◆ PROBLEM DETAILS
Using the entries below, write out the line with "Ba vacancy, 30-atom", the line with "W-on-Hf antisite (site", and every line in between, exactly as each is written.

◆ ◆ ◆ ◆

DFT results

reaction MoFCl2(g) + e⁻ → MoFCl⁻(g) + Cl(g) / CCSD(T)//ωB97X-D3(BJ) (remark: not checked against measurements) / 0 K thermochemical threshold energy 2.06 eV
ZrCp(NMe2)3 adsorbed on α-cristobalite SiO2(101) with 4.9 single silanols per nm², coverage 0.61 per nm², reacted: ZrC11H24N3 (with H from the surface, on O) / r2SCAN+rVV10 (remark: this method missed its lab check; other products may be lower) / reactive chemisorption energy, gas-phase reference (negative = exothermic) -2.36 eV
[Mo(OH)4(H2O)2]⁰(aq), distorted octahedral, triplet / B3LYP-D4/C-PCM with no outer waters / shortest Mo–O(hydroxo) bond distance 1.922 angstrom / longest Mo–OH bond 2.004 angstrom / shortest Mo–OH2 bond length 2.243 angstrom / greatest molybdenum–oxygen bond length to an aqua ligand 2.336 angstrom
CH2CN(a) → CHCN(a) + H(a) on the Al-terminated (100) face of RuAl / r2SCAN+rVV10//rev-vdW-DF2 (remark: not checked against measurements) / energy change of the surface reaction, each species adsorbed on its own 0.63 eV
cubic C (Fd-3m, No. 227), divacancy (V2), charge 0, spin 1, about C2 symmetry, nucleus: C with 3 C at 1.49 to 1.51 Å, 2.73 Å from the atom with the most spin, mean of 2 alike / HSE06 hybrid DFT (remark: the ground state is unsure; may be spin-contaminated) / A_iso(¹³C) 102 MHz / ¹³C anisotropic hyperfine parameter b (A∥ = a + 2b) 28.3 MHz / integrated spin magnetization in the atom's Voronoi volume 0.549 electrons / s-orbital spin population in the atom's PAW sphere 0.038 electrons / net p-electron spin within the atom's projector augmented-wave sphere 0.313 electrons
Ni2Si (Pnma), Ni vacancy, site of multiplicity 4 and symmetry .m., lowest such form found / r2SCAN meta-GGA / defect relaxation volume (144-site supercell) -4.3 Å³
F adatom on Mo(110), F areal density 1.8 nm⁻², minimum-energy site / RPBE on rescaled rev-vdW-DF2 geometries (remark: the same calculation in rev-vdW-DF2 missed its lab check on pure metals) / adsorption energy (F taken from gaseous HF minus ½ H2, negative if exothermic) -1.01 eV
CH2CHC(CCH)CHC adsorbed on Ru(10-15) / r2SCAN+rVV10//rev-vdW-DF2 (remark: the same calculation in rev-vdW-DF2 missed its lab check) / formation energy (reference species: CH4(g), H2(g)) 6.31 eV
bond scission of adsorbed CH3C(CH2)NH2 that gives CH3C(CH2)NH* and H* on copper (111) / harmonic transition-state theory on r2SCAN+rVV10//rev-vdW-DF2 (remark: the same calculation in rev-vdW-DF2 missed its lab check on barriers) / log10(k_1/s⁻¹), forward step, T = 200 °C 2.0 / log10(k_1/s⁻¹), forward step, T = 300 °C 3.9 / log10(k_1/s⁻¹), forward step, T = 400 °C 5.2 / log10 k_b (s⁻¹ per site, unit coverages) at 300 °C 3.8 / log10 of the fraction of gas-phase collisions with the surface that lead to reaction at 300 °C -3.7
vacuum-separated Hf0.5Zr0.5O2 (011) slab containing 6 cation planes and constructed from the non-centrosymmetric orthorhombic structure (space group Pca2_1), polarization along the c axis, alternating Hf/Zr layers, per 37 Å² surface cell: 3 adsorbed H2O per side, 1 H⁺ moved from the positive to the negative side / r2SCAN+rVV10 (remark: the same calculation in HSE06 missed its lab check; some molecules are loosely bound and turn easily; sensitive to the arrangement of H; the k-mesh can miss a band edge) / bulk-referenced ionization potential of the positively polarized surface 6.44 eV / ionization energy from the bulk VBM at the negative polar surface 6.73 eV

◆ ◆ ◆ ◆

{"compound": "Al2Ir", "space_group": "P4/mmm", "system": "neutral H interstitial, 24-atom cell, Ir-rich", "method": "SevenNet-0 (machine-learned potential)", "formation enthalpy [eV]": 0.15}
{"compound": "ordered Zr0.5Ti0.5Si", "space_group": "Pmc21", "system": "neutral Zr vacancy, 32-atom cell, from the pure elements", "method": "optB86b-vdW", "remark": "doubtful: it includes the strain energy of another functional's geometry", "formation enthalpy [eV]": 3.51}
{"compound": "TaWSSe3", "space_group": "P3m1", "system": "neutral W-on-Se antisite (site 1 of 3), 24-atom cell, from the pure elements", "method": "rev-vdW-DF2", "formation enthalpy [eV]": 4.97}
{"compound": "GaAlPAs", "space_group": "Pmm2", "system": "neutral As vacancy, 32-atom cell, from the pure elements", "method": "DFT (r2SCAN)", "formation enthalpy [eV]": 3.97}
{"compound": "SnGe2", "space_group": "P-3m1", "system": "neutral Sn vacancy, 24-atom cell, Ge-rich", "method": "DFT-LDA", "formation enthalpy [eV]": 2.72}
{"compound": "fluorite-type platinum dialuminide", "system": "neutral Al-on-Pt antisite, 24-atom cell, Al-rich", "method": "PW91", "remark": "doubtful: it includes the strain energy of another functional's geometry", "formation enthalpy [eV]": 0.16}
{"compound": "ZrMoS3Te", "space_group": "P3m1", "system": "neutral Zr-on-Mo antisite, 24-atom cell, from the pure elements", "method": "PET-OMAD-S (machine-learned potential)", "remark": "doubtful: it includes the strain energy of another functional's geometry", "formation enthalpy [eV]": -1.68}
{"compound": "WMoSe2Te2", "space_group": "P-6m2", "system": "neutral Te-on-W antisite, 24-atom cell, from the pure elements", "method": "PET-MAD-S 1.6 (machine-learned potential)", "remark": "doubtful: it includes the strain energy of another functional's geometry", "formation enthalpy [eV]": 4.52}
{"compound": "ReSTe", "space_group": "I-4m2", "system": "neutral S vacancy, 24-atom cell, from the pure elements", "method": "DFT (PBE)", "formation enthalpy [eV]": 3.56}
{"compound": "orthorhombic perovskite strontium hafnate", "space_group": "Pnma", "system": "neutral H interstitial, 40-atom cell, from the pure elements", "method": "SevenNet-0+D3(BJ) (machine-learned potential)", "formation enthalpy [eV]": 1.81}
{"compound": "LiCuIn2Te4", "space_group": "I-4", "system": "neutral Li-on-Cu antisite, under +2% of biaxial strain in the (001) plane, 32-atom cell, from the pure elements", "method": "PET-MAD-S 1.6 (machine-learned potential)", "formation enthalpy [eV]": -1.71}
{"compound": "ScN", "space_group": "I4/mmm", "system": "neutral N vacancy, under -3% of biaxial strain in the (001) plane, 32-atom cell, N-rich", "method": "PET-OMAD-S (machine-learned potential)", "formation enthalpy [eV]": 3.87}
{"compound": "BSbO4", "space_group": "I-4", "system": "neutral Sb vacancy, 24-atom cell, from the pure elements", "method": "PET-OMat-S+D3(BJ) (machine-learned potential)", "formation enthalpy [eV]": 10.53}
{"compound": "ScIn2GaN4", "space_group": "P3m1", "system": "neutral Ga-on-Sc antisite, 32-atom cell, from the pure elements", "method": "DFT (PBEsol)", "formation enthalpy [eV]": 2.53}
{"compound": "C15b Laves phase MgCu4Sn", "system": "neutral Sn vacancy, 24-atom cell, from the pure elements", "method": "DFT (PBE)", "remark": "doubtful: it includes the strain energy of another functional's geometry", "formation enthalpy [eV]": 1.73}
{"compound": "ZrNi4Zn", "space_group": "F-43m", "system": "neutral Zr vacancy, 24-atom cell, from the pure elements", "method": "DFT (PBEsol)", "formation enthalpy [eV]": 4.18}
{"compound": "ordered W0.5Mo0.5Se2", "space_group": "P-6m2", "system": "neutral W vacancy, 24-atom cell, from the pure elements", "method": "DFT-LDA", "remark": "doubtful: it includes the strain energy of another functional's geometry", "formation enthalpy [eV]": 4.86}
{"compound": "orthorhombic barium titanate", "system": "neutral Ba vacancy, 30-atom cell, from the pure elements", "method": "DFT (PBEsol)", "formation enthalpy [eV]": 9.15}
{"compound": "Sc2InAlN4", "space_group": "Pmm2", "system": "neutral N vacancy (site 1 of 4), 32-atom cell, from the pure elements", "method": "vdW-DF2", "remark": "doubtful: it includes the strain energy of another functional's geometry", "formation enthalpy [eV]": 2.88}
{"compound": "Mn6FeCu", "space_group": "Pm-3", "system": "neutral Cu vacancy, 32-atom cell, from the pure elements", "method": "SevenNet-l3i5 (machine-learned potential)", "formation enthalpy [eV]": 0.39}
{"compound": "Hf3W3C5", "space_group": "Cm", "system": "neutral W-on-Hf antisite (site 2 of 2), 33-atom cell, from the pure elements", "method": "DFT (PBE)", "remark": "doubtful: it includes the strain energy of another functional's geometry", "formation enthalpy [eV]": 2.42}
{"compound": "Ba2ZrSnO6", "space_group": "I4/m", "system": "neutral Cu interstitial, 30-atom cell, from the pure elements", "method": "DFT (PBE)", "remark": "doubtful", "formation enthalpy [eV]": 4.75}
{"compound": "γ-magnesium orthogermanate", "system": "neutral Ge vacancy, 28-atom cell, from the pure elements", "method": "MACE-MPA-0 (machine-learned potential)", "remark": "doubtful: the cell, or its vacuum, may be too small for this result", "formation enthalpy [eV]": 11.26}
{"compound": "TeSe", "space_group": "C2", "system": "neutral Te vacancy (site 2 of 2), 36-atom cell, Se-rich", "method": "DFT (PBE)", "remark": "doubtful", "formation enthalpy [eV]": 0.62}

◆ ◆ ◆ ◆

◆ RESPONSE BOX
{"compound": "orthorhombic barium titanate", "system": "neutral Ba vacancy, 30-atom cell, from the pure elements", "method": "DFT (PBEsol)", "formation enthalpy [eV]": 9.15}
{"compound": "Sc2InAlN4", "space_group": "Pmm2", "system": "neutral N vacancy (site 1 of 4), 32-atom cell, from the pure elements", "method": "vdW-DF2", "remark": "doubtful: it includes the strain energy of another functional's geometry", "formation enthalpy [eV]": 2.88}
{"compound": "Mn6FeCu", "space_group": "Pm-3", "system": "neutral Cu vacancy, 32-atom cell, from the pure elements", "method": "SevenNet-l3i5 (machine-learned potential)", "formation enthalpy [eV]": 0.39}
{"compound": "Hf3W3C5", "space_group": "Cm", "system": "neutral W-on-Hf antisite (site 2 of 2), 33-atom cell, from the pure elements", "method": "DFT (PBE)", "remark": "doubtful: it includes the strain energy of another functional's geometry", "formation enthalpy [eV]": 2.42}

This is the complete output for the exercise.